Problem description: Using the listing below, show all lines that hold the word "r²SCAN".

Dataset content: Begin

Crystal	Symmetry	System	Method	Remark	Defect formation enthalpy ΔHf [eV]
MgCd3Hg4Te8	Pmm2	neutral F interstitial, pure-element reservoirs, 32-atom supercell	HSE06	doubtful: it includes the strain energy of another functional's geometry	-1.27
Ga6PAs4Sb	Pmm2	neutral vacancy on the Ga sublattice (site 4 of 6), pure-element reservoirs, 24-atom supercell	PBEsol	doubtful	2.93
Sr3P2	P-3m1	neutral H interstitial, in the phosphorus-rich limit, using a cell of 30 atoms	HSE06	doubtful: it includes the strain energy of another functional's geometry	1.07
PdCo7Si2Ge2	Pm	neutral vacancy on the Co sublattice (site 5 of 7), pure-element reservoirs, 24-atom supercell	HSE06	doubtful: it includes the strain energy of another functional's geometry	1.43
RuCu8Al3	P3m1	neutral vacancy on the Al sublattice (next to 13 Cu and 1 Ru), pure-element reservoirs, 48-atom supercell	PET-OMat-S (machine-learned potential)	-	2.15
BeAgVO4	I-4	neutral Be-on-Ag antisite, 35-atom cell, from the pure elements	r²SCAN+D3(BJ)-ATM	-	-0.86
FrGaP	Immm	neutral Ga on the P site, pure-element reservoirs, 30-atom supercell	r²SCAN+SOC	-	1.65
TiGe3O8	P2/m	neutral vacancy on the Ti sublattice, pure-element reservoirs, 48-atom supercell	HSE06	doubtful: it includes the strain energy of another functional's geometry	17.16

Formula & Symmetry & Method & Remark & Result \\
\hline
Pb$_3$S$_2$Se & P2$_1$/m & PET-MAD-S 1.6 (machine-learned potential) & - & shear modulus (Hill average) 25.46 GPa; Young's modulus (Hill average) 65.84 GPa; Poisson's ratio (Hill average) 0.293; longitudinal speed of sound in a polycrystal 3.371 km/s; transverse speed of sound in a polycrystal 1.825 km/s; elastic Debye temperature 200.4 K \\
Hf$_4$MoWSi$_4$ (hafnium molybdenum tungsten silicide) & P4/m & PET-OMat-S (machine-learned potential) & - & shear modulus (Hill average) 117.1 GPa; Young's modulus (Hill average) 286.6 GPa; highest zone-centre vibration of the computed cell 455.2 cm⁻¹; energy of mixing from Hf2WSi2 and Hf2MoSi2 in the P4/mbm structure -0.481 meV/atom; Poisson's ratio (Hill average) 0.223; longitudinal speed of sound in a polycrystal 5.471 km/s \\
Cu$_4$In$_2$SnBi intermetallic & Pmm2 & MACE-MPA-0 (machine-learned potential) & - & shear modulus (Hill average) 19.23 GPa; Young's modulus (Hill average) 52.51 GPa; highest zone-centre vibration of the computed cell 202.0 cm⁻¹; energy of mixing from Cu4Sn3Bi and Cu4In3Bi in the Pmm2 structure -3.530 meV/atom; Poisson's ratio (Hill average) 0.365; longitudinal speed of sound in a polycrystal 3.268 km/s \\
Ca$_4$YSe$_5$ (calcium yttrium selenide) & I4/mmm & PET-MAD-S 1.6 (machine-learned potential) & - & shear modulus (Hill average) 34.92 GPa; Young's modulus (Hill average) 85.97 GPa; elastic constant C11 98.73 GPa; elastic constant C12 45.36 GPa; elastic constant C13 18.26 GPa; elastic constant C33 118.5 GPa \\
Bi$_2$ScAlO$_6$ (bismuth scandium aluminum oxide) & R3 & SevenNet-0 (machine-learned potential) & - & shear modulus (Hill average) 50.44 GPa; Young's modulus (Hill average) 130.0 GPa; highest zone-centre vibration of the computed cell 670.1 cm⁻¹; energy of mixing from BiAlO3 and BiScO3 in the R3c structure 7.283 meV/atom; Poisson's ratio (Hill average) 0.288; longitudinal speed of sound in a polycrystal 4.699 km/s \\
Fe$_4$Pt$_3$Cu$_2$ intermetallic & C2/m & EAM (force field) & - & shear modulus (Hill average) 39.62 GPa; Young's modulus (Hill average) 110.5 GPa; highest zone-centre vibration of the computed cell 257.8 cm⁻¹; Poisson's ratio (Hill average) 0.394; longitudinal speed of sound in a polycrystal 4.005 km/s; transverse speed of sound in a polycrystal 1.673 km/s \\
Sc$_4$CSn$_2$ & I4/mmm & DFT (PBEsol) & - & shear modulus (Hill average) 47.21 GPa; Young's modulus (Hill average) 119.6 GPa; elastic constant C11 194.2 GPa; elastic constant C12 33.09 GPa; elastic constant C13 32.59 GPa; elastic constant C33 182.4 GPa \\
ScNi8P2 & C2/m & MACE-MPA-0 (machine-learned potential) & - & shear modulus (Hill average) 69.22 GPa; Young's modulus (Hill average) 183.7 GPa; Poisson's ratio (Hill average) 0.327; longitudinal speed of sound in a polycrystal 6.062 km/s; transverse speed of sound in a polycrystal 3.076 km/s; elastic Debye temperature 449.7 K \\
ordered In$_{0.5}$Ga$_{0.5}$Se$_{0.125}$S$_{0.125}$Te$_{0.75}$ & Pm, No. 6 & PET-MAD-S 1.6 (machine-learned potential) & - & shear modulus (Hill average) 17.83 GPa; Young's modulus (Hill average) 46.28 GPa; highest zone-centre vibration of the computed cell 164.1 cm⁻¹; energy of mixing from In2Ga2SeTe3 and In2Ga2STe3 in the R3m structure -0.034 meV/atom; Poisson's ratio (Hill average) 0.298; longitudinal speed of sound in a polycrystal 3.119 km/s \\
La$_2$InGe (lanthanum indium germanide) & Amm2 & PET-OMat-S (machine-learned potential) & - & shear modulus (Hill average) 26.35 GPa; Young's modulus (Hill average) 67.39 GPa; Poisson's ratio (Hill average) 0.279; longitudinal speed of sound in a polycrystal 3.656 km/s; transverse speed of sound in a polycrystal 2.024 km/s; elastic Debye temperature 216.0 K \\
La2Cu5Au & Amm2 & PET-OMat-S (machine-learned potential) & - & shear modulus (Hill average) 22.06 GPa; Young's modulus (Hill average) 60.33 GPa; highest zone-centre vibration of the computed cell 192.8 cm⁻¹; energy of mixing from LaAu3 and LaCu3 in the P63/mmc structure -7.168 meV/atom; Poisson's ratio (Hill average) 0.367; longitudinal speed of sound in a polycrystal 3.550 km/s \\
HgCdZn$_2$TeSe$_3$ & Cm & Stillinger-Weber (force field) & - & shear modulus (Hill average) 26.67 GPa; Young's modulus (Hill average) 69.64 GPa; highest zone-centre vibration of the computed cell 305.1 cm⁻¹; energy of mixing from Zn2CdHgSe4 and Zn2CdHgTe4 in the I-42m structure 9.656 meV/atom; Poisson's ratio (Hill average) 0.305; longitudinal speed of sound in a polycrystal 3.890 km/s \\
Fe$_3$Co$_2$ intermetallic & I4/mmm & EAM (force field) & - & shear modulus (Hill average) 71.04 GPa; Young's modulus (Hill average) 188.8 GPa; elastic constant C11 221.9 GPa; elastic constant C12 164.2 GPa; elastic constant C13 164.4 GPa; elastic constant C33 224.2 GPa \\
NaAg4Cl5 & I4/mmm & PET-MAD-S 1.6+D3(BJ) (machine-learned potential) & - & shear modulus (Hill average) 7.37 GPa; Young's modulus (Hill average) 20.96 GPa; elastic constant C11 55.62 GPa; elastic constant C12 46.26 GPa; elastic constant C13 30.92 GPa; elastic constant C33 73.35 GPa \\
Mg3CdTi4N8 & P1 & PET-OMat-S+D3(BJ) (machine-learned potential) & - & shear modulus (Hill average) 49.88 GPa; Young's modulus (Hill average) 133.9 GPa; highest zone-centre vibration of the computed cell 784.6 cm⁻¹; Poisson's ratio (Hill average) 0.343; longitudinal speed of sound in a polycrystal 7.218 km/s; transverse speed of sound in a polycrystal 3.530 km/s \\
MnFeHfSi$_2$ (manganese iron hafnium silicide) & I-4m2 & SevenNet-l3i5 (machine-learned potential) & - & shear modulus (Hill average) 55.40 GPa; Young's modulus (Hill average) 148.8 GPa; elastic constant C11 217.7 GPa; elastic constant C12 163.4 GPa; elastic constant C13 115.7 GPa; elastic constant C33 208.9 GPa \\
TaNbNi & Fmmm & PET-OMat-S (machine-learned potential) & - & shear modulus (Hill average) 64.11 GPa; Young's modulus (Hill average) 173.2 GPa; Poisson's ratio (Hill average) 0.351; longitudinal speed of sound in a polycrystal 4.884 km/s; transverse speed of sound in a polycrystal 2.339 km/s; elastic Debye temperature 312.7 K \\
HfTa$_2$WC$_4$ (hafnium tantalum tungsten carbide) & Cm & PET-OMat-S (machine-learned potential) & - & shear modulus (Hill average) 178.9 GPa; Young's modulus (Hill average) 447.4 GPa; highest zone-centre vibration of the computed cell 681.4 cm⁻¹; Poisson's ratio (Hill average) 0.250; longitudinal speed of sound in a polycrystal 6.153 km/s; transverse speed of sound in a polycrystal 3.553 km/s \\
Al$_2$GaInP$_2$SbAs & Cm & DFT (PBEsol) & - & shear modulus (Hill average) 32.58 GPa; Young's modulus (Hill average) 83.85 GPa; highest zone-centre vibration of the computed cell 391.2 cm⁻¹; energy of mixing from InGaAl2P2Sb2 and InGaAl2P2As2 in the Cm structure 17.23 meV/atom; Poisson's ratio (Hill average) 0.287; Vickers hardness (empirical estimate) 4.919 GPa \\
GaAlB2N4 & P3m1 & MACE-MPA-0 (machine-learned potential) & - & shear modulus (Hill average) 129.2 GPa; Young's modulus (Hill average) 329.9 GPa; elastic constant C11 421.2 GPa; elastic constant C12 155.9 GPa; elastic constant C13 110.3 GPa; elastic constant C33 644.2 GPa \\
TiSiGe & Pm & hybrid DFT (HSE06) & - & shear modulus (Hill average) 101.5 GPa; Young's modulus (Hill average) 242.7 GPa; Poisson's ratio (Hill average) 0.195; longitudinal speed of sound in a polycrystal 6.981 km/s; transverse speed of sound in a polycrystal 4.295 km/s; elastic Debye temperature 572.9 K \\
SnHgS$_2$ (tin mercury sulfide) & R-3m & PET-OMAD-S (machine-learned potential) & - & shear modulus (Hill average) 13.70 GPa; Young's modulus (Hill average) 34.83 GPa; elastic constant C11 85.48 GPa; elastic constant C12 24.96 GPa; elastic constant C13 10.36 GPa; elastic constant C33 21.45 GPa \\
SrCaPd2P2 & Pmm2 & hybrid DFT (HSE06) & doubtful: the cell's symmetry or starting geometry may have kept it from a lower structure & shear modulus (Hill average) 33.84 GPa; Young's modulus (Hill average) 89.25 GPa \\
Ag8Cu & C2/m & SevenNet-0 (machine-learned potential) & - & shear modulus (Hill average) 16.60 GPa; Young's modulus (Hill average) 46.98 GPa; Poisson's ratio (Hill average) 0.415; longitudinal speed of sound in a polycrystal 3.418 km/s; transverse speed of sound in a polycrystal 1.301 km/s; elastic Debye temperature 169.5 K \\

Dataset content: End

Reply:
BeAgVO4	I-4	neutral Be-on-Ag antisite, 35-atom cell, from the pure elements	r²SCAN+D3(BJ)-ATM	-	-0.86
FrGaP	Immm	neutral Ga on the P site, pure-element reservoirs, 30-atom supercell	r²SCAN+SOC	-	1.65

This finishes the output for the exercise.